Can you pull out each line of the data below that includes the word "minimum"?

Saved entries
*** Block opens ***

Simulation summary

| Formula | System | Theory | Remark | Result |
|---|---|---|---|---|
| low-density non-crystalline InGaZnO<sub>4</sub> (mass density 5.53 g/cm³) | Zn atom (bonded to 4 O and 1 H; to 4 O without the defect; 2.14 Å from the defect) at interstitial H (charge -1; as H on metal; nearest metals Ga at 1.7 Å, Zn at 1.8 Å, Zn at 2.1 Å, Zn at 3.3 Å and Ga at 3.7 Å) | LAK on r2SCAN geometries | such values missed their lab check; a learned potential made the glass; usually not the lowest form at this charge; includes a lasting rearrangement of the glass | ⁶⁷Zn quadrupole coupling constant (C_Q) 15.6 MHz |
| amorphous Ga-Zn-O with Ga:Zn = 1:5 | Zn atom (bonded to 3 O; to 4 O without the defect; 2.75 Å from the defect) at an O vacancy (charge +2; the missing O was bonded to 4 Zn; nearest metals Zn at 2.3 Å, Zn at 2.7 Å, Zn at 2.8 Å, Zn at 3.4 Å and Zn at 3.7 Å) | r²SCAN | such values missed their lab check; a learned potential made the glass | ⁶⁷Zn quadrupole coupling constant (C_Q) 55.5 MHz; η (EFG) 0.23 |
| amorphous oxide with a metal composition of In:Ga:Zn = 2:2:1 | Zn atom (bonded to 4 O at 1.89 to 2.05 Å), defect-free, quenched sample 2 | LAK on r2SCAN geometries | such values missed their lab check; a learned potential made the glass | ⁶⁷Zn quadrupole coupling constant (C_Q) -17.6 MHz |
| amorphous In-Zn-O with In:Zn = 1:2 | Zn atom (bonded to 3 O; 2.83 Å from the defect) at interstitial H (charge -1; as H on metal; nearest metals Zn at 1.6 Å, In at 1.9 Å, Zn at 2.7 Å, Zn at 2.8 Å and Zn at 2.8 Å) | r²SCAN | such values missed their lab check; a learned potential made the glass; the structure isn't a minimum in HSE06; usually not the lowest form at this charge | ⁶⁷Zn quadrupole coupling constant (C_Q) 47.3 MHz; η (EFG) 0.28 |
| amorphous oxide with a metal composition of In:Ga:Zn = 2:3:1 | Zn atom (bonded to 4 O; 2.03 Å from the defect) at an O vacancy (charge 0; the missing O was bonded to 1 In, 1 Ga and 1 Zn; nearest metals Ga at 1.4 Å, Zn at 2.0 Å, In at 2.0 Å, In at 3.3 Å and Zn at 3.4 Å) | LAK on r2SCAN geometries | such values missed their lab check; a learned potential made the glass; the sign means little, as η is near 1 | ⁶⁷Zn quadrupole coupling constant (C_Q) -18.0 MHz |
| amorphous oxide with a metal composition of In:Ga:Zn = 1:2:1 | Zn atom (bonded to 3 O; 3.98 Å from the defect) at interstitial H (charge -1; as a hydroxyl; nearest metals Zn at 2.4 Å, Ga at 2.5 Å, Zn at 2.6 Å, Ga at 2.7 Å and Zn at 2.7 Å) | HSE06 on r2SCAN geometries | such values missed their lab check; a learned potential made the glass; it may ionize in a larger cell; metals trap two of the electrons, and in HSE06 such forms are almost never as stable as charge +1 | ⁶⁷Zn quadrupole coupling constant (C_Q) 51.2 MHz |
| amorphous In-Ga-Zn oxide (In:Ga:Zn = 5:1:3) | Zn atom (bonded to 4 O; to 5 O without the defect; 3.63 Å from the defect) at interstitial H (charge -1; as a hydroxyl; nearest metals Zn at 2.6 Å, In at 2.6 Å, Zn at 3.0 Å, In at 3.0 Å and In at 3.2 Å) | LAK on r2SCAN geometries | such values missed their lab check; a learned potential made the glass; it may ionize in a larger cell; metals trap two of the electrons, and in HSE06 such forms are almost never as stable as charge +1; includes a lasting rearrangement of the glass | ⁶⁷Zn quadrupole coupling constant (C_Q) 29.3 MHz |
| amorphous In-Ga-Zn oxide (In:Ga:Zn = 4:2:3) | Zn atom (bonded to 4 O at 1.86 to 2.05 Å), defect-free, quenched sample 4 | HSE06 on r2SCAN geometries | such values missed their lab check; a learned potential made the glass | ⁶⁷Zn quadrupole coupling constant (C_Q) -25.3 MHz |
| amorphous In-Zn-O with In:Zn = 1:3 | Zn atom (bonded to 3 O; 3.08 Å from the defect) at interstitial H (charge -1; as a hydroxyl; nearest metals Zn at 2.3 Å, Zn at 2.4 Å, Zn at 2.5 Å, Zn at 2.7 Å and Zn at 2.9 Å) | HSE06 on r2SCAN geometries | such values missed their lab check; a learned potential made the glass; it may ionize in a larger cell; metals trap two of the electrons, and in HSE06 such forms are almost never as stable as charge +1; includes a lasting rearrangement of the glass | ⁶⁷Zn quadrupole coupling constant (C_Q) 48.7 MHz |
| amorphous oxide with a metal composition of In:Ga:Zn = 1:3:2 | Zn atom (bonded to 4 O at 1.89 to 2.07 Å), defect-free, quenched sample 2 | LAK on r2SCAN geometries | such values missed their lab check; a learned potential made the glass | ⁶⁷Zn quadrupole coupling constant (C_Q) 22.1 MHz |
| amorphous In-Zn-O with In:Zn = 1:1 | Zn atom (bonded to 4 O; 2.66 Å from the defect) at interstitial H (charge -1; as H on metal; nearest metals Zn at 1.6 Å, In at 1.9 Å, Zn at 2.4 Å, Zn at 2.7 Å and In at 2.8 Å) | r²SCAN | such values missed their lab check; a learned potential made the glass; usually not the lowest form at this charge; the sign means little, as η is near 1 | ⁶⁷Zn quadrupole coupling constant (C_Q) -15.6 MHz; η (EFG) 0.92 |
| amorphous In-Ga-Zn oxide (In:Ga:Zn = 5:1:6) | Zn atom (bonded to 4 O; 3.15 Å from the defect) at an O vacancy holding one H (charge -1; as H on metal; the missing O was bonded to 1 In, 1 Ga and 1 Zn; nearest metals In at 1.7 Å, In at 2.0 Å, In at 2.3 Å, Zn at 2.3 Å and Zn at 3.7 Å) | r²SCAN | such values missed their lab check; a learned potential made the glass; the structure isn't a minimum in HSE06; metals trap two of the electrons, and in HSE06 such forms are almost never as stable as charge +1 | ⁶⁷Zn quadrupole coupling constant (C_Q) 41.9 MHz; η (EFG) 0.53 |
| amorphous In-Ga-Zn oxide (In:Ga:Zn = 1:3:6) | Zn atom (bonded to 4 O; 3.01 Å from the defect) at interstitial H (charge +1; as a hydroxyl; nearest metals Zn at 2.4 Å, Ga at 2.5 Å, Zn at 2.6 Å, Zn at 2.8 Å and Zn at 2.9 Å) | r²SCAN | such values missed their lab check; a learned potential made the glass | ⁶⁷Zn quadrupole coupling constant (C_Q) 13.4 MHz; η (EFG) 0.15 |
| amorphous In-Zn-O with In:Zn = 1:5 | Zn atom (bonded to 4 O at 1.92 to 2.12 Å) (the higher in coupling of 2 such), defect-free, quenched sample 1 | HSE06 on r2SCAN geometries | such values missed their lab check; a learned potential made the glass | ⁶⁷Zn quadrupole coupling constant (C_Q) 23.6 MHz |
| amorphous In-Ga-Zn oxide (In:Ga:Zn = 1:1:4) | Zn atom (bonded to 5 O; 3.70 Å from the defect) at interstitial H (charge -1; as H on metal; nearest metals Zn at 1.7 Å, In at 1.9 Å, Zn at 2.5 Å, In at 2.9 Å and Zn at 3.2 Å) | LAK on r2SCAN geometries | such values missed their lab check; a learned potential made the glass; usually not the lowest form at this charge | ⁶⁷Zn quadrupole coupling constant (C_Q) -23.1 MHz |
| amorphous In-Ga-Zn oxide (In:Ga:Zn = 2:1:2) | Zn atom (bonded to 4 O; 3.86 Å from the defect) at an O vacancy (charge 0; the missing O was bonded to 3 In and 1 Ga; nearest metals Ga at 1.6 Å, In at 1.9 Å, In at 2.4 Å, In at 2.4 Å and Ga at 3.5 Å) | LAK on r2SCAN geometries | such values missed their lab check; a learned potential made the glass | ⁶⁷Zn quadrupole coupling constant (C_Q) 11.6 MHz |
| amorphous Ga-Zn oxide (Ga:Zn = 2:1) | Zn atom (bonded to 4 O at 1.90 to 2.04 Å), defect-free, quenched sample 2 | r2SCAN with semicore states | such values missed their lab check; a learned potential made the glass; the sign means little, as η is near 1 | ⁶⁷Zn quadrupole coupling constant (C_Q) 16.7 MHz |
| amorphous oxide with a metal composition of In:Ga:Zn = 1:1:2 | Zn atom (bonded to 4 O; 2.41 Å from the defect) at an O vacancy (charge 0; the missing O was bonded to 2 Ga and 1 Zn; nearest metals Ga at 1.6 Å, Ga at 1.6 Å, Zn at 2.4 Å, Zn at 3.2 Å and Zn at 3.6 Å) | HSE06 on r2SCAN geometries | such values missed their lab check; a learned potential made the glass | ⁶⁷Zn quadrupole coupling constant (C_Q) 35.7 MHz |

*** Block closes ***

### Expected answer
| amorphous In-Zn-O with In:Zn = 1:2 | Zn atom (bonded to 3 O; 2.83 Å from the defect) at interstitial H (charge -1; as H on metal; nearest metals Zn at 1.6 Å, In at 1.9 Å, Zn at 2.7 Å, Zn at 2.8 Å and Zn at 2.8 Å) | r²SCAN | such values missed their lab check; a learned potential made the glass; the structure isn't a minimum in HSE06; usually not the lowest form at this charge | ⁶⁷Zn quadrupole coupling constant (C_Q) 47.3 MHz; η (EFG) 0.28 |
| amorphous In-Ga-Zn oxide (In:Ga:Zn = 5:1:6) | Zn atom (bonded to 4 O; 3.15 Å from the defect) at an O vacancy holding one H (charge -1; as H on metal; the missing O was bonded to 1 In, 1 Ga and 1 Zn; nearest metals In at 1.7 Å, In at 2.0 Å, In at 2.3 Å, Zn at 2.3 Å and Zn at 3.7 Å) | r²SCAN | such values missed their lab check; a learned potential made the glass; the structure isn't a minimum in HSE06; metals trap two of the electrons, and in HSE06 such forms are almost never as stable as charge +1 | ⁶⁷Zn quadrupole coupling constant (C_Q) 41.9 MHz; η (EFG) 0.53 |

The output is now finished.